### EXERCISE DETAILS
Nothing outside the stretch is wanted. Repeat exactly the lines of the listing below from the one that contains "Cs4BaSr3Bi4; I-42m; -0.8%" through the one that contains "monoclinic Cs3KAu2AsP; No.", both ends included.

### DATASET RECORDS
Formula; Symmetry; Case; Method; Remark; Result
CaAu2Sn2; P21/m; on the lattice of BaAu2Sn2; DFT-PBEsol; -; density of states within about 0.2 eV of the Fermi level 0.466 states/eV per atom
rhombohedral In5N4P; No. 160; -0.75% axial strain in the [0001] direction; rev-vdW-DF2; -; density of states within about 0.2 eV of the Fermi level 0.065 states/eV per atom
monoclinic InGaSSe2; No. 9; -; r2SCAN+D3(BJ)-ATM; doubtful: it includes the strain energy of another functional's geometry; formation energy -0.73 eV/atom
trigonal Sn4TiS4Se6; No. 156; +2.25% equibiaxial strain in (0001); HISS; -; theoretical band gap 1.34 eV
tetragonal Zr2Ge; No. 129; -; DFT-HSE06; without LO-TO splitting; highest zone-center phonon frequency 270 cm-1
rhombohedral InAlS3; No. 161; -; DFT-r2SCAN; -; bulk modulus 91 GPa
YSbO4; I41/amd; -; MACE-MPA-0 (machine-learned potential); -; bulk modulus 117 GPa
cubic cuprous oxide (Cu2O); No. 224; (110) plane strained biaxially by +3%, remaining dimensions unchanged; PBEsol+U; -; "energy relative to the unstrained cell 15.48 meV/atom; mean in-plane stress, positive in tension 6.489 GPa"
tetragonal BaAl4Ge2Si; No. 123; -; DFT-r2SCAN; -; density of states within about 0.2 eV of the Fermi level 0.350 states/eV per atom
Cs4BaSr3Bi4; I-42m; -0.8% biaxial strain in the (001) plane; DFT-PBEsol; -; "energy relative to the unstrained cell 0.418 meV/atom; mean in-plane stress, positive in tension -0.171 GPa"
trigonal RbRhS2; No. 164; -; r2SCAN+D3(BJ)-ATM; -; static dielectric constant 10.7
cubic CaZn2La; No. 225; -; DFT-PBEsol; -; "density of states within about 0.2 eV of the Fermi level 0.728 states/eV per atom; Drude plasma energy (mean over directions) 4.509 eV; resistivity times mean free path, ρλ (mean over directions) 13.20 10⁻¹⁶ Ω m²"
monoclinic Cs3KAu2AsP; No. 6; +1% equibiaxial strain in (001); DFT-PBEsol; without LO-TO splitting; highest zone-center phonon frequency 295 cm-1
tetragonal VPdNi2Ge2; No. 99; pressure: 5 GPa; PET-OMAD-S (machine-learned potential); -; volume 12.8 Å³/atom
tetragonal Nb3Au2; No. 139; -1.5% axial strain in the [100] direction; DFT-HSE06; -; lowest optical phonon at the zone centre (negative if imaginary) 94.33 cm⁻¹
Ta4W; R-3m; on the lattice of V4W; DFT-r2SCAN; -; density of states within about 0.2 eV of the Fermi level 0.758 states/eV per atom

### OUTPUT OF THE EXERCISE
Cs4BaSr3Bi4; I-42m; -0.8% biaxial strain in the (001) plane; DFT-PBEsol; -; "energy relative to the unstrained cell 0.418 meV/atom; mean in-plane stress, positive in tension -0.171 GPa"
trigonal RbRhS2; No. 164; -; r2SCAN+D3(BJ)-ATM; -; static dielectric constant 10.7
cubic CaZn2La; No. 225; -; DFT-PBEsol; -; "density of states within about 0.2 eV of the Fermi level 0.728 states/eV per atom; Drude plasma energy (mean over directions) 4.509 eV; resistivity times mean free path, ρλ (mean over directions) 13.20 10⁻¹⁶ Ω m²"
monoclinic Cs3KAu2AsP; No. 6; +1% equibiaxial strain in (001); DFT-PBEsol; without LO-TO splitting; highest zone-center phonon frequency 295 cm-1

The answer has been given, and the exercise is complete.